What the task asks:
Below are some records. Copy every line in them that holds "surface".

Records from a data collection

====================

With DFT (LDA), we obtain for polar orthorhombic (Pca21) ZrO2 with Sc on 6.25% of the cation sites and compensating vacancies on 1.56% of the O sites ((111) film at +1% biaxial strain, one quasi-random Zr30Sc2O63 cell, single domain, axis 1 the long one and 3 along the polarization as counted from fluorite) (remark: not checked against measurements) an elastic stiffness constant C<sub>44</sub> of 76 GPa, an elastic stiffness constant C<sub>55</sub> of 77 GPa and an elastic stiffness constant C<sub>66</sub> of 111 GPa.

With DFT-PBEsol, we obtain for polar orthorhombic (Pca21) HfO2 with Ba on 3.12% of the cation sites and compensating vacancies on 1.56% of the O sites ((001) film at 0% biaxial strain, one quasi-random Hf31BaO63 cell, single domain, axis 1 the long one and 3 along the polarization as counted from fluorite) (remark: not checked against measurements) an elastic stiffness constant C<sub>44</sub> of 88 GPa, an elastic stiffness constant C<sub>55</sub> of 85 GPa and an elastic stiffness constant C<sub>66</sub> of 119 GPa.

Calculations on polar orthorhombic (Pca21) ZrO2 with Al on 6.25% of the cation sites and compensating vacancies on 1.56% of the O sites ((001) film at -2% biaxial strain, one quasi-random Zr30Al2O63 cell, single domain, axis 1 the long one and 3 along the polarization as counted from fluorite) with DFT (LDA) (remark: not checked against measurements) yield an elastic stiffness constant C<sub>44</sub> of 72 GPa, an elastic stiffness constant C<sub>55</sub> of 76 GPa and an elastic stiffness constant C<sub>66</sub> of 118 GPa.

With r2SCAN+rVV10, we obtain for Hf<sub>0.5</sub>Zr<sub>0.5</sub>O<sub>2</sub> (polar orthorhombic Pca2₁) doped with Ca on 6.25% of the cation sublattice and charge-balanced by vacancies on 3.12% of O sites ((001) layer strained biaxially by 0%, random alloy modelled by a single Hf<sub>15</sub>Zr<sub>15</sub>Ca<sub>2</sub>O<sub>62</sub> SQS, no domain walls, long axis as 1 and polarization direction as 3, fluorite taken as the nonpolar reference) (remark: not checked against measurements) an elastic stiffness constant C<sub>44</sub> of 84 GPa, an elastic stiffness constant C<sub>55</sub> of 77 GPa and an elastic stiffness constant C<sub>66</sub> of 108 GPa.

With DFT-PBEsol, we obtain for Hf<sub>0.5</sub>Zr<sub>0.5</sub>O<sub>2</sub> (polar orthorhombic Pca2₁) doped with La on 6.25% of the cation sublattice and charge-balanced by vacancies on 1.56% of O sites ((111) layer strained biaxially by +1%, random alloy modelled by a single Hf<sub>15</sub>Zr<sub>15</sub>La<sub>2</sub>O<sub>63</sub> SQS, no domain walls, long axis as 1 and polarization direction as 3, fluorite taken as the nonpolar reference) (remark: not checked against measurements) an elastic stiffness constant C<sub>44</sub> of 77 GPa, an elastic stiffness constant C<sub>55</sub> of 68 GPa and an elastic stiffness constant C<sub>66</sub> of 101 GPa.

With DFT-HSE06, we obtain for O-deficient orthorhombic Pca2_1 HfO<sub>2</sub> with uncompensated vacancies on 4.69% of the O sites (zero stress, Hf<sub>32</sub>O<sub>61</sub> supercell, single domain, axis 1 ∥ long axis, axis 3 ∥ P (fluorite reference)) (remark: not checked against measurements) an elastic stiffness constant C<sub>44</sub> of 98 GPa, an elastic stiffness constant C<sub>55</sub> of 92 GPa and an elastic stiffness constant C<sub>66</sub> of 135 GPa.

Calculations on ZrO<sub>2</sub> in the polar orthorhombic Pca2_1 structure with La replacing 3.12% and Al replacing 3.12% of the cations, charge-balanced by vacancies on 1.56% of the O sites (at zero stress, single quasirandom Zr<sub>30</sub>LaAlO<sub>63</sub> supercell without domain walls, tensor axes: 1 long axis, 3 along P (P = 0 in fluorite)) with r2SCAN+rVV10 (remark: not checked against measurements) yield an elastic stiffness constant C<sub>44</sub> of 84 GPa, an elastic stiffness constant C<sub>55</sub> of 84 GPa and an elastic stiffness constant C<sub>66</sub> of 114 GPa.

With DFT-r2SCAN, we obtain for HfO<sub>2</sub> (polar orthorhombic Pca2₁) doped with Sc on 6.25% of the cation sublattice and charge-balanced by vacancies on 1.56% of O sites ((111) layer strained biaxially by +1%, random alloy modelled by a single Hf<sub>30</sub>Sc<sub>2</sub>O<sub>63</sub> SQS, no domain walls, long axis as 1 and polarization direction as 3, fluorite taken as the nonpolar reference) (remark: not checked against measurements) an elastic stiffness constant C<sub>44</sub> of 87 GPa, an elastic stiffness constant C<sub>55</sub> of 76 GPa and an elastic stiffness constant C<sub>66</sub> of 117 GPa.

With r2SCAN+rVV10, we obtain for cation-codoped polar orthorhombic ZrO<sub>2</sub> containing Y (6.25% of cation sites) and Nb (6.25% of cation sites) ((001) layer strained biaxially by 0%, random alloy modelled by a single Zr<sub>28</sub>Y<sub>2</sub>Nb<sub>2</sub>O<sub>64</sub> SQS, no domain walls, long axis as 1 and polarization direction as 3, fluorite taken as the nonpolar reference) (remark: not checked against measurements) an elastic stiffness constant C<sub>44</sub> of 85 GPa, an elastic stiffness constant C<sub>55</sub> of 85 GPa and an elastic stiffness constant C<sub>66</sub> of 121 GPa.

====================

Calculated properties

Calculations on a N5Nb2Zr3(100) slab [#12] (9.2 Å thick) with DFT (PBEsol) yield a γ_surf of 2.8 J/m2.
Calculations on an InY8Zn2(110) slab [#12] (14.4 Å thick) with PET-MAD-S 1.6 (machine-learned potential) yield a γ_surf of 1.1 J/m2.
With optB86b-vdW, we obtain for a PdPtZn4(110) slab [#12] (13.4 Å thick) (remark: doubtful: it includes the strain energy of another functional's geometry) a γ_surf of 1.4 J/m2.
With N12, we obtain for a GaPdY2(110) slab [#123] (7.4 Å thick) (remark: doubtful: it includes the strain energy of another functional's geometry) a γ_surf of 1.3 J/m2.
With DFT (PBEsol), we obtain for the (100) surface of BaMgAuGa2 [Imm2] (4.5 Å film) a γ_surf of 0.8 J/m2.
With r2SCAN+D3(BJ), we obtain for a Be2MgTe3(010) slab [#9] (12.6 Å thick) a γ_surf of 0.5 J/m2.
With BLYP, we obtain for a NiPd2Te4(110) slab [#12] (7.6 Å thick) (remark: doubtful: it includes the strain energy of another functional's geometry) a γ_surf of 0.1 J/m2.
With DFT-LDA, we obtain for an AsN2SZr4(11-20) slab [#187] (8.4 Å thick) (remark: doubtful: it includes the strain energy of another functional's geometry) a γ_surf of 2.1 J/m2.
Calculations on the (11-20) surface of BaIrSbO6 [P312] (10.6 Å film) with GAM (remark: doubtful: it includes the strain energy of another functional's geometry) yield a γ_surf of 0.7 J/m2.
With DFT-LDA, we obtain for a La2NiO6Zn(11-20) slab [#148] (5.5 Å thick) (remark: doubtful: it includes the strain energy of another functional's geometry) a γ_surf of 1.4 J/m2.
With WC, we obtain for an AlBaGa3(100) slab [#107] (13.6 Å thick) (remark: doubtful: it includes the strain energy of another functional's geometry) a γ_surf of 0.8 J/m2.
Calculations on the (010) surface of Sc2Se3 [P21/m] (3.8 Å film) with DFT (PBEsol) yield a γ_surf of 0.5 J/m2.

====================

Answer box:
With DFT (PBEsol), we obtain for the (100) surface of BaMgAuGa2 [Imm2] (4.5 Å film) a γ_surf of 0.8 J/m2.
Calculations on the (11-20) surface of BaIrSbO6 [P312] (10.6 Å film) with GAM (remark: doubtful: it includes the strain energy of another functional's geometry) yield a γ_surf of 0.7 J/m2.
Calculations on the (010) surface of Sc2Se3 [P21/m] (3.8 Å film) with DFT (PBEsol) yield a γ_surf of 0.5 J/m2.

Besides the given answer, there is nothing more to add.